Among the lines of the data, copy those that hold "neutral".

DATASET CONTENT:
◆ ◆ ◆ ◆ ◆
- reaction HNO(g) + e⁻ → NH⁻(g) + O(g): CCSD(T)//ωB97X-D3(BJ) (remark: not checked against measurements) thermodynamic energy threshold E_thr at 0 K 4.72 eV
- Ta(NH₂)I₂* + H* → Ta(NH₂)I* + HI* on the N-terminated ε-TaN(101̄1) surface: harmonic transition-state theory on rev-vdW-DF2 (remark: this method missed its lab check on barriers; a much lower path may exist; no saddle, and the path may rise further) log10 of the forward reaction rate per site in s⁻¹ at unit coverages and 200 °C -17.3, log10 of the forward reaction rate per site in s⁻¹ at unit coverages and 300 °C -12.0, log10 of the forward reaction rate per site in s⁻¹ at unit coverages and 400 °C -8.2, log10 of the site-normalized backward rate constant in s⁻¹ at unit coverages, 300 °C 4.6
- unsaturated Si bond (backing atoms Ge, Ge, O) in the vicinity of the boundary between HfO₂/SiO₂ and Si₀.₇₅Ge₀.₂₅(001) constrained to the Si in-plane lattice parameter, 0.4 Å into the Si0.75Ge0.25 from interface 4, the lower (001) face of Si0.75Ge0.25 against SiO2, total charge 0, reaction: Si• + H2O → Si-OH + H: LC-ωPBE (remark: one path at one site in one model; the molecule starts bonded to another atom; the released atom ends up bonded, not free; more than one step, with one saddle converged; not checked against measurements) forward activation energy 1.92 eV
- Al(C₂H₅)(acac) adsorbed on Al/Rh-terminated RhAl(110), acac: acetylacetonate: rev-vdW-DF2 (remark: this method missed its lab check) ΔE_f [Al(s), CH₄(g), H₂O(g), H₂(g) reference] 2.91 eV
- pristine (001) facet of C54-type TiSi₂, Al atom (in C2H6AlCl; bonded to 2 C and Cl, and to 2 Si and 2 Ti of the surface) of reacted AlMe2Cl (inserted into a surface bond), adsorbed at an areal density of 0.64/nm²: r2SCAN+rVV10 (remark: the thin slab distorts; the surface is metastable, as it has a lower form; other products may be lower) minimum bond distance r_min(Al–C) 2.04 Å, max. Al-C bond distance 2.07 Å, length of the Al–Cl bond 2.43 Å, shortest Al–Si bond length to the surface 2.61 Å, max. Al-Si bond length (adsorbate-substrate) 2.65 Å, shortest Al–Ti bond length to the surface 2.89 Å
- molybdenum disilicide, (4 3 -3) surface, C11b structure, unreconstructed, vicinal to (110): r2SCAN+rVV10 on rescaled PBEsol geometries (remark: not checked against measurements) specific surface energy 2.74 J/m^2
- amorphous InGaZnO4, Ga atom (neighbours O at 1.85, 1.85 and 1.88 Å; nearest metal Zn at 2.69 Å; 1.95 Å from the defect) with the most spin in its sphere at an O vacancy (charge +1; the missing O was bonded to 1 In, 1 Ga and 1 Zn; nearest metals Zn at 1.9 Å, Ga at 2.0 Å, In at 2.6 Å, Ga at 2.6 Å and In at 2.9 Å): DFT-r2SCAN (remark: a learned potential made the glass; it may ionize in a larger cell; this form is never the stable one in HSE06) integrated s spin density within the atom's PAW sphere 0.104 electrons, atomic p spin population (PAW sphere) 0.112 electrons, spin-up minus spin-down d occupation in the atom's PAW sphere 0.007 electrons
- molybdenum (Im3̄m, No. 229), randomly placed Si atoms on Mo sites, 6.0 defects per 100 lattice sites: LDA on PBEsol geometries density of states at the Fermi level 0.57 states/(eV atom)
- CHCOH* → CCOH* + H* on Ru(0001): r2SCAN+rVV10//rev-vdW-DF2 (remark: not checked against measurements) reaction energy for separately adsorbed reactants and products -0.06 eV
- SiO₂/4H-SiC structure with polar interfaces, interstitial H (charge +1; 4.5 Å into the 4H-SiC from the interface at the Si face (0001) of 4H-SiC; nearest its centre are H at 0.0 Å, C at 1.1 Å and Si at 1.7 Å) in a stack: PBEsol on HSE06 geometries (remark: atoms' shifts narrowly missed their lab check; one small model of the interface) defect-induced C 1s XPS binding energy shift in the initial-state approximation for the one atom of the higher-valued of 2 types located 2.6 Å from the center of the defect 0.68 eV, defect-induced initial-state Si 2p core-level shift for one atom 2.7 Å from the defect center 0.49 eV, defect-induced initial-state Si 2p core-level shift for one atom 2.8 Å from the defect center 0.48 eV, mean initial-state C 1s core-level shift (CLS) in binding energy due to the defect for 2 atoms at 2.9 Å from its centre 0.42 eV, defect-induced initial-state C 1s core-level shift for one atom 3.0 Å from the defect center 0.69 eV, mean initial-state Si 2p core-level shift (CLS) in binding energy due to the defect for 2 atoms at 3.1 Å from its centre 0.46 eV
- one Al atom on free-standing pristine monolayer 1H-TaS2: rev-vdW-DF2 (remark: not checked against measurements) through-sheet diffusion barrier from where the atom lands 3.32 eV
- a-In-Zn-O (cation ratio In:Zn = 1:3), In atom (neighbours O at 2.11, 2.18, 2.19 and 2.27 Å; nearest metal Zn at 3.01 Å; 2.17 Å from the defect) with the most spin in its sphere at an O vacancy (charge +1; the missing O was bonded to 2 In and 1 Zn; nearest metals Zn at 1.8 Å, In at 2.2 Å, In at 2.3 Å, Zn at 3.2 Å and Zn at 3.3 Å): LAK on r2SCAN geometries (remark: not checked against measurements; a learned potential made the glass; it may ionize in a larger cell; the isotropic part lacks core polarization; this form is never the stable one in HSE06) ¹¹⁵In isotropic hyperfine coupling constant 3696 MHz, weakest principal hyperfine coupling to the indium-115 nucleus 3616 MHz, middle eigenvalue of the In-115 hyperfine matrix (ordered by magnitude) 3626 MHz, largest-magnitude principal value of the ¹¹⁵In hyperfine tensor 3848 MHz
- β-silicon nitride, B_Si–Oᵢ, charge -1, atom: N with 1 O at 1.52 Å, 1 B at 1.65 Å and 2 Si at 1.79 to 1.87 Å, 1.5 Å from the defect: HSE06 ΔSCF on r2SCAN geometries (remark: such values missed their lab check) N 1s core-level shift relative to the same site in the perfect crystal 1.49 eV, N 1s core-level binding energy shift relative to the average over N sites in the perfect crystal 1.59 eV
- an isolated pair of neutral V and Y atoms, lowest electronic state found, spin-unrestricted: scalar-relativistic CCSD(T) (remark: unlike r2SCAN's) number of excess majority-spin electrons at a distance of 2.2 Å 6
- NH(ad) on Ir(211) precovered with the same species at an areal density of 9.1 nm⁻², 1.09 nm² of surface per periodic cell: rev-vdW-DF2 (remark: this method missed its lab check on clean surfaces) E_f (vs. NH₃(g), H₂(g)) 0.79 eV, ΔE_ads relative to the clean surface (positive = weaker adsorption) 1.22 eV
- oxidation of the Si–Ge bond in Si(OSiH₃)₂(GeH₃)-GeH₃ (a cluster model of native-oxide-covered SiGe) by aqueous peracetic acid, 3 extra explicit H2O, [etchant] = 1 M, multistep oxidation pathway: ωB97M-V/C-PCM//B3LYP-D4 (remark: this method missed its lab check; in ωB97M-V/SMD it lies below a neighboring minimum, so is no barrier from that side) relative Gibbs energy of TS1 (Si-O bond forming and H transfer, 25 °C, separated reactants taken as zero) 80.7 kJ/mol
- free-standing slab model of the (110) surface of polar orthorhombic Pmn2_1 HfO₂ containing 3 cation layers, indexed with a = 3.4 Å, b = 5.1 Å, c = 3.8 Å, no adsorbates: r2SCAN+rVV10 (remark: not checked against measurements) average bond length in cation layer 1 from the surface (averaged over both surfaces) 2.114 Å, average bond length in cation layer 2 from the surface (averaged over both surfaces) 2.124 Å
- wurtzite Ga0.75Sc0.25N with La on 2.08% of the cation sites, stress-free, one quasi-random Ga35Sc12LaN48 cell: DFT-r2SCAN (remark: the same calculation in r2SCAN+rVV10 missed its lab check) optical dielectric constant normal to the c-axis 5.77, high-frequency dielectric constant parallel to the c axis 5.90
- an O vacancy in a stack of monoclinic ZrO2(010) between TiN(001) electrodes, 2.0 Å from the electrode's outer plane at interface 2, at a site bonded to 1 Ti + 2 Zr, 9.2×10¹³ per cm²: DFT-HSE06 (remark: one site in one model) number of electrons transferred from the defect to the electrode (Bader) 0.56
- electron-induced loss of a singly charged hydrogen cation from gas-phase SiHF₂Cl leaving neutral SiF₂Cl and 2 free electrons: ωB97M-V//ωB97X-D3(BJ) (remark: not checked against measurements) thermodynamic energy threshold E_thr at 0 K 17.61 eV
- wurtzite GaN with Sc on 33.3% of the cation sites, with the dopants filling adjacent basal planes in turn, stress-free, Ga32Sc16N48 cell, single domain: r2SCAN+rVV10 (remark: not checked against measurements) C11 293 GPa, C12 124 GPa, C13 115 GPa, C33 290 GPa, C44 58 GPa
- second transition state in the aqueous cleavage of the Si-F bond of Si(OSiH3)2(OH)-F (a cluster model of fluorinated SiO2) by water, 3 further explicit waters, in pure water, associative path; at this point: 3 H transfers: ωB97M-V/SMD//B3LYP-D4 Wiberg index of the scissile Si–F bond to the leaving group 0.45, q_IAO(central Si) 1.90 e, leaving F atom charge (IAO) -0.64 e
- one Nb atom on free-standing pristine monolayer InSe: RPBE on r2SCAN+rVV10 geometries (remark: not checked against measurements; a trap on the path costs more to leave; the highest hop lies on one face, not in the crossing) through-sheet diffusion barrier from where the atom lands 0.00 eV
- deprotonation of aqueous [Fe(H₂O)₆]³⁺ to give [Fe(OH)(H₂O)₅]²⁺ and H⁺: ωB97M-V/SMD//B3LYP-D4 with no outer waters and a literature proton hydration energy (remark: this method missed its lab check; the method's mean absolute error on like measurements is 4.1 log units) pK_a at 25 °C -8.8, Δ_rG° at 25 °C -50.5 kJ/mol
◆ ◆ ◆ ◆ ◆
SOLUTION TO THE EXERCISE:
- an isolated pair of neutral V and Y atoms, lowest electronic state found, spin-unrestricted: scalar-relativistic CCSD(T) (remark: unlike r2SCAN's) number of excess majority-spin electrons at a distance of 2.2 Å 6
- electron-induced loss of a singly charged hydrogen cation from gas-phase SiHF₂Cl leaving neutral SiF₂Cl and 2 free electrons: ωB97M-V//ωB97X-D3(BJ) (remark: not checked against measurements) thermodynamic energy threshold E_thr at 0 K 17.61 eV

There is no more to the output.